Work required:
A verbatim reproduction of the lines below, from the line containing "A: The specific" through the line containing "Within ML-DFT-HSE06, MnZrP2N6", both ends included, is the whole required output.

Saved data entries
Q: What does ML-DFT-r2SCAN give for WP2 on c-BN(110)?
A: The specific interface energy γ_i is 4.08 J/m2.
{"formula": "Y2GaLi(10-1) slab", "sg": "P21/m", "xc": "ML-r²SCAN+rVV10", "workfunction [eV]": 2.99}
{"formula": "Be3V16Ga2Au4", "sg": "P2/m", "xc": "ML-r²SCAN, quasi-harmonic to first order", "average linear CTE at 300 K (r2SCAN) [ppm/°C]": 9.7}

Within an ML model of the study of a defect (r²SCAN, against HSE06's band edges), interstitial H in Mg2InSbN4 (space group Pmn21) (remark: further charges may be stable) is found to have a ΔH_f of the defect at E_F = E_VBM + E_g/2 in its most favorable growth limit of 0.31 eV.
Within ML-DFT-HSE06, MnZrP2N6 (space group C2/c) is found to have a predicted band gap E_g of 2.73 eV.
Within ML-DFT-HSE06, Li replacing Hg in stannite Cu2HgSnS4 (remark: further charges may be stable) is found to have a trap level E_t − E_v (0/−1) of 0.03 eV.
Within ML-DFT-r2SCAN, Al5GeB2 (001) (space group I4/mcm) is found to have a workfunction of 4.45 eV.
Within ML-DFT-r2SCAN, MgBeIrAu (space group P2/m) is found to have an E_f of -0.48 eV per atom.
Within ML-DFT-r2SCAN, a neutral Zr monovacancy in Zr6Ge5 (space group Ibam) (Zr-rich) is found to have a defect formation energy of 2.30 eV.
Within ML-DFT-r2SCAN, non-crystalline silicon boron oxynitride (B/(Si+B) = 0.21, N/(N+O) = 0.08) (remark: a learned potential made the glass) is found to have a dielectric constant κ (static) of 3.91.
C on As's site in K3AlAs2 (space group P-1) (in the growth that favours it most) was studied in ML-r²SCAN+rVV10 with HSE06 band edges (remark: further charges may be stable), where its energy of defect formation with the Fermi level at the gap centre equals 2.65 eV.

Response area:
A: The specific interface energy γ_i is 4.08 J/m2.
{"formula": "Y2GaLi(10-1) slab", "sg": "P21/m", "xc": "ML-r²SCAN+rVV10", "workfunction [eV]": 2.99}
{"formula": "Be3V16Ga2Au4", "sg": "P2/m", "xc": "ML-r²SCAN, quasi-harmonic to first order", "average linear CTE at 300 K (r2SCAN) [ppm/°C]": 9.7}

Within an ML model of the study of a defect (r²SCAN, against HSE06's band edges), interstitial H in Mg2InSbN4 (space group Pmn21) (remark: further charges may be stable) is found to have a ΔH_f of the defect at E_F = E_VBM + E_g/2 in its most favorable growth limit of 0.31 eV.
Within ML-DFT-HSE06, MnZrP2N6 (space group C2/c) is found to have a predicted band gap E_g of 2.73 eV.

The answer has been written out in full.